WHAT YOU NEED TO DO: Go through the records and show each line where the word "sites" occurs.

INPUT RECORDS:
^^^^^^^^^^^^^^^^
{"compound": "MgO", "space_group": "Fm-3m", "system": "Mg primary knock-on atom (PKA), bonded to 6 O, 184-atom cell at 0 K, kicked about 3° off [100], 3° from pointing at a bonded neighbour, on a line that passes 0.1 Å from the O atom 2.1 Å ahead, one trajectory after a recoil of 117 eV", "method": "RPBE on r2SCAN geometries", "remark": "not checked against measurements", "maximum potential energy along the trajectory relative to the perfect crystal [eV]": 69.40}
{"compound": "a-InGaZnO₄", "system": "In atom (bonded to 6 O at 2.12 to 2.28 Å), defect-free, quenched sample 5", "method": "r²SCAN", "remark": "such values missed their lab check, which had only other elements; a learned potential made the glass", "indium-115 quadrupolar coupling C_Q [MHz]": 145, "η (EFG)": 0.17}
{"compound": "amorphous Al₂O₃ surface with an OH density of 7.2 nm⁻²", "system": "reaction C6H6N* + H2O → aniline + OH* at a full inhibitor layer of aniline (bound by aniline + OH* → C6H6N* + H2O; 4.5 per nm²), 1.11 nm² cell, gas at 10 Pa", "method": "transition-state theory on optB88-vdW//r2SCAN+rVV10", "remark": "r2SCAN+rVV10 missed its lab check on layers' densities and losses; a higher saddle may lie on the way; one patch of a glass that a learned potential made; the loss may only thin the layer; the slab has a lower form", "log10(net TOF / s⁻¹) at 150 °C, without competing reactions": -3.3, "log10(net TOF / s⁻¹) at 250 °C, without competing reactions": -2.5, "log10(net TOF / s⁻¹) at 350 °C, without competing reactions": -2.0, "log10(net TOF / s⁻¹) at 450 °C, without competing reactions": -1.6}
{"compound": "an adlayer of SiH on Si-terminated MnP-type RhSi(011) (axes b < a < c)", "system": "1.58 nm² cell", "method": "rev-vdW-DF2", "electron work function at a surface coverage of 0.6 nm⁻² [eV]": 4.74, "average Bader charge per adsorbate at a coverage of 0.6 nm⁻² [e]": 0.41, "electron work function at a surface coverage of 2.5 nm⁻² [eV]": 4.65, "average Bader charge per adsorbate at a coverage of 2.5 nm⁻² [e]": 0.36, "electron work function at a surface coverage of 5.1 nm⁻² [eV]": 4.62, "average Bader charge per adsorbate at a coverage of 5.1 nm⁻² [e]": 0.31}
{"compound": "transition state of the gas-phase reaction Ru(dmbd)(CO)2 + Si(NH2)4 → RuH(NHSi(NH2)3)(dmbd)(CO)2", "system": "singlet path; second reactant: a molecular model of an amino group; surface modeled: silicon nitride; dmbd: 2,3-dimethylbutadiene", "method": "ωB97X-D3(BJ)", "breaking hydrogen–nitrogen bond distance [Å]": 1.63, "MBO of the breaking H–N bond": 0.21, "distance between the Ru and H atoms of the bond being made [Å]": 1.59, "Mayer bond order between the bond-forming Ru and H atoms": 0.63, "distance between the Ru and N atoms of the bond being made [Å]": 2.15, "Mayer bond order between the bond-forming Ru and N atoms": 0.56}
{"compound": "gas-phase dissociative ionization e⁻ + ZrMeCl3 → ZrMeCl2⁺ + Cl + 2 e⁻", "method": "ωB97M-V//ωB97X-D3(BJ)", "remark": "not checked against measurements", "0 K thermochemical limit for the reaction [eV]": 12.41}
{"compound": "non-crystalline In–Ga–Zn oxide with [In]:[Ga]:[Zn] = 2:2:1", "system": "O atom (bonded to 2 In and 1 Ga at 1.84 to 2.13 Å), defect-free, quenched sample 3", "method": "HSE06 on r2SCAN geometries", "remark": "such values missed their lab check; a learned potential made the glass", "nuclear quadrupole coupling constant C_Q of ¹⁷O [MHz]": 3.96}
{"compound": "monoanion [Sn(OH)₅(H₂O)]⁻ in water solution", "system": "octahedral, singlet", "method": "B3LYP-D4/C-PCM with no outer waters", "internuclear distance between the most positively charged H and the O bonded to it [Å]": 0.972, "vibrational ZPE [kJ/mol]": 230.0, "CN(Sn)": 6}
{"compound": "CH₃N(C)CCHN(CH₂)CH₂ adsorbed on Ni-terminated δ-Ni₂Si(100) (axes b < a < c)", "method": "r2SCAN+rVV10//rev-vdW-DF2", "remark": "the same calculation in rev-vdW-DF2 missed its lab check", "reaction energy to form it from the gases CH₄, NH₃ and H₂ [eV]": 9.05}
{"compound": "gaseous triethylphosphine (PEt3)", "system": "C atom (bonded to 2 H, C and P; one of 3 alike), isolated molecule", "method": "r2SCAN+rVV10", "C-H bond distance [Å]": 1.09, "d(C–C) [Å]": 1.53, "C-P bond distance [Å]": 1.85}
{"compound": "a free-standing (110) film of 6 cation layers cut from tetragonal (P42/nmc) HfO2", "system": "indexed on a 3.6 × 3.6 × 5.2 Å cell, at -1.5% biaxial strain, bare", "method": "PBEsol on r2SCAN+rVV10 geometries", "remark": "not checked against measurements", "ΔE_bulk of the parent crystal at the same strain vs. the strain-free m-phase (P21/c) [meV per cation]": 155.7}
{"compound": "bare Cu(111) surface", "system": "F atom (bonded to Mo; F-Mo 1.86 Å) of intact adsorbed MoF6, coverage 1.14 per nm²", "method": "RPBE ΔSCF on r2SCAN+rVV10 geometries", "remark": "not checked against measurements; a charge-transfer final state, so the main line may lie higher", "ΔE_B(F 1s) relative to Mo-bonded F in MoF₆ gas with the surface's pre-adsorption work function added [eV]": -5.17}
{"compound": "elementary step CH₃C(CH₂)OH* + * → CH₃C(CH)OH* + H* on Ru(0001)", "method": "harmonic transition-state theory on r2SCAN+rVV10//rev-vdW-DF2", "remark": "the same calculation in rev-vdW-DF2 missed its lab check on barriers", "base-10 logarithm of the forward reaction rate constant in s⁻¹ at 200 °C": 11.8, "base-10 logarithm of the forward reaction rate constant in s⁻¹ at 300 °C": 12.0, "base-10 logarithm of the forward reaction rate constant in s⁻¹ at 400 °C": 12.2, "log10 of the site-normalized backward rate constant in s⁻¹ at unit coverages, 300 °C": 7.1, "reactive sticking coefficient at 300 °C (log10)": 0.0}
{"compound": "In₂O₃ (cubic, Ia-3) with 6.25% Ta occupancy of the In sublattice (1.9×10²¹ cm⁻³)", "system": "periodic array of neutral dopants, site beside 6 O, at the undoped r2SCAN lattice, site symmetry 2, no spin-orbit coupling", "method": "HSE06 on r2SCAN geometries", "remark": "this method missed its lab check; another form is close in energy, and other methods may prefer it; the band is ill-defined at some k-points", "Fermi level position above the VBM [eV]": 4.677, "doping-induced increase in optical bandgap [eV]": 2.115}
{"compound": "antipolar Pbca HfO₂ co-doped with 12.5% Gd and 6.25% Ge on the cation sublattice and charge-compensated by 3.12% vacancies on the O sublattice", "system": "stress-free, one quasi-random Hf26Gd4Ge2O62 cell", "method": "r2SCAN+rVV10", "remark": "not checked against measurements; a more distorted form of the stress-free antipolar phase is lower", "pseudocubic short-axis length [Å]": 5.035, "length of the middle pseudocubic axis [Å]": 5.104, "longest pseudocubic lattice parameter [Å]": 5.234}
{"compound": "low quartz (SiO₂)", "system": "Te_O, in its lowest form at each charge", "method": "DD-r2SCAN", "remark": "not checked against measurements", "minimum principal component of the elastic dipole tensor for q = 0 (positive = expansive) [eV]": 6.3, "median of the three elastic dipole tensor eigenvalues for the defect with charge 0 (positive when the crystal tends to expand) [eV]": 10.6, "largest principal value of the elastic dipole tensor in charge state 0 (positive for lattice expansion) [eV]": 19.6}
{"compound": "Ta_Ru substitutional defect in amorphous Ru₃₇Ta₃₇N₂₆", "system": "mean over sites", "method": "RPBE on r2SCAN geometries", "remark": "not checked against measurements; a learned potential made the glass; some hops end in hardly any well; only 1 site gave a value; sites were chosen for an easy hop of the host's atom", "activation barrier for a jump into an adjacent vacant Ru site [eV]": 1.61, "difference in vacancy-mediated diffusion activation energy from Ru self-diffusion, taken as barrier difference less vacancy binding energy [eV]": -0.47}
{"compound": "slab model of the orthorhombic Pbcn Hf₀.₅Zr₀.₅O₂ (111) surface (free-standing, 5 cation layers)", "system": "indexed on a 4.9 × 5.7 × 5.2 Å cell, Hf and Zr in alternate planes, with 2 H2O taken up on each face per 48 Å² cell", "method": "r2SCAN+rVV10", "remark": "not checked against measurements; sensitive to the arrangement of H", "mean M–(μ_2-O) bond distance on the face with the lower vacuum energy level [Å]": 2.00, "average net charge from Bader partitioning for oxygen bonded to 2 cations at the surface with the lower vacuum energy level [e]": -1.29, "mean M–(μ_3-O) bond distance on the face with the lower vacuum energy level [Å]": 2.12, "average net charge from Bader partitioning for oxygen bonded to 3 cations at the surface with the lower vacuum energy level [e]": -1.35, "average bond length of OH bonded to 1 cation on the surface with the lower vacuum level [Å]": 2.02, "mean Bader charge on OH coordinated to 1 cation on the lower-vacuum-level side [e]": -0.67}
{"compound": "Ti adatom layer on TiN(100) terminated by both N and Ti atoms", "system": "1.07 nm² cell", "method": "r2SCAN+rVV10//rev-vdW-DF2", "remark": "not checked against measurements; lies above a mixture of thinner and denser layers in rev-vdW-DF2; may include the slab's own magnetism; the program warned about an electronic state", "E_form per adsorbate (mean, 7.5 nm⁻², μ_Ti = bulk Ti) [eV]": 0.45, "E_form per adsorbate (mean, 13.0 nm⁻², μ_Ti = bulk Ti) [eV]": 0.14}
{"compound": "amorphous In-Ga-Zn oxide (In:Ga:Zn = 1:3:6)", "system": "Zn atom (bonded to 4 O; to 3 O without the defect; 2.91 Å from the defect) at interstitial H (charge -1; as a hydroxyl; nearest metals Zn at 2.4 Å, Zn at 2.4 Å, In at 2.6 Å, Zn at 2.7 Å and Zn at 2.7 Å)", "method": "r²SCAN", "remark": "not checked against measurements; a learned potential made the glass; metals trap two of the electrons, and in HSE06 such forms are almost never as stable as charge +1; without the cell's charged background, about 0.2 eV higher per unit of positive charge; with the core hole its sign may differ", "Zn 1s binding energy shift without final-state effects, relative to the Zn average in the defect-free film [eV]": -0.25, "initial-state chemical shift of the Zn 1s XPS binding energy from the same atom's defect-free value [eV]": -0.96}
{"compound": "P substituting for one Al atom at a depth of 2.1 Å in Al/Ru-terminated RuAl(110)", "method": "r2SCAN+rVV10 on rescaled rev-vdW-DF2 geometries", "remark": "the same calculation in rev-vdW-DF2 missed its lab check on pure metals; the slab may have a lower magnetic state", "substitution energy of P for Al (P referenced to gas-phase PH₃ minus 3/2 H₂, Al to solid Al) [eV]": -0.30, "energy of the impurity at this site relative to the same kind of site 4.2 Å deep (negative means more stable here) [eV]": 0.01}
{"compound": "charge-compensated Sc-doped tetragonal HfO₂ (P42/nmc) with Sc on 6.25% of cation sites and vacancies on 1.56% of O sites", "system": "clamped to the polar phase's (001) plane at -2% biaxial strain, in its own lowest orientation, one quasi-random Hf30Sc2O63 cell", "method": "HSE06 on r2SCAN+rVV10 geometries", "remark": "not checked against measurements", "calculated energy band gap (counting any defect levels) [eV]": 5.81}
{"compound": "the gas-phase dissociative ionization e⁻ + SiBr(OMe) → SiBr + OCH3⁺ (rearranged) + 2 e⁻", "method": "B2GP-PLYP-D3(BJ)//ωB97X-D3(BJ)", "remark": "not checked against measurements", "0 K thermochemical limit for the reaction [eV]": 11.92}
{"compound": "gaseous Si2H6", "system": "name: disilane", "method": "ωB97X-D3(BJ)", "zero-point energy correction [eV]": 1.346, "lowest harmonic vibrational frequency [1/cm]": 139, "highest ν_harm [1/cm]": 2251}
^^^^^^^^^^^^^^^^
EXPECTED ANSWER:
{"compound": "Ta_Ru substitutional defect in amorphous Ru₃₇Ta₃₇N₂₆", "system": "mean over sites", "method": "RPBE on r2SCAN geometries", "remark": "not checked against measurements; a learned potential made the glass; some hops end in hardly any well; only 1 site gave a value; sites were chosen for an easy hop of the host's atom", "activation barrier for a jump into an adjacent vacant Ru site [eV]": 1.61, "difference in vacancy-mediated diffusion activation energy from Ru self-diffusion, taken as barrier difference less vacancy binding energy [eV]": -0.47}
{"compound": "charge-compensated Sc-doped tetragonal HfO₂ (P42/nmc) with Sc on 6.25% of cation sites and vacancies on 1.56% of O sites", "system": "clamped to the polar phase's (001) plane at -2% biaxial strain, in its own lowest orientation, one quasi-random Hf30Sc2O63 cell", "method": "HSE06 on r2SCAN+rVV10 geometries", "remark": "not checked against measurements", "calculated energy band gap (counting any defect levels) [eV]": 5.81}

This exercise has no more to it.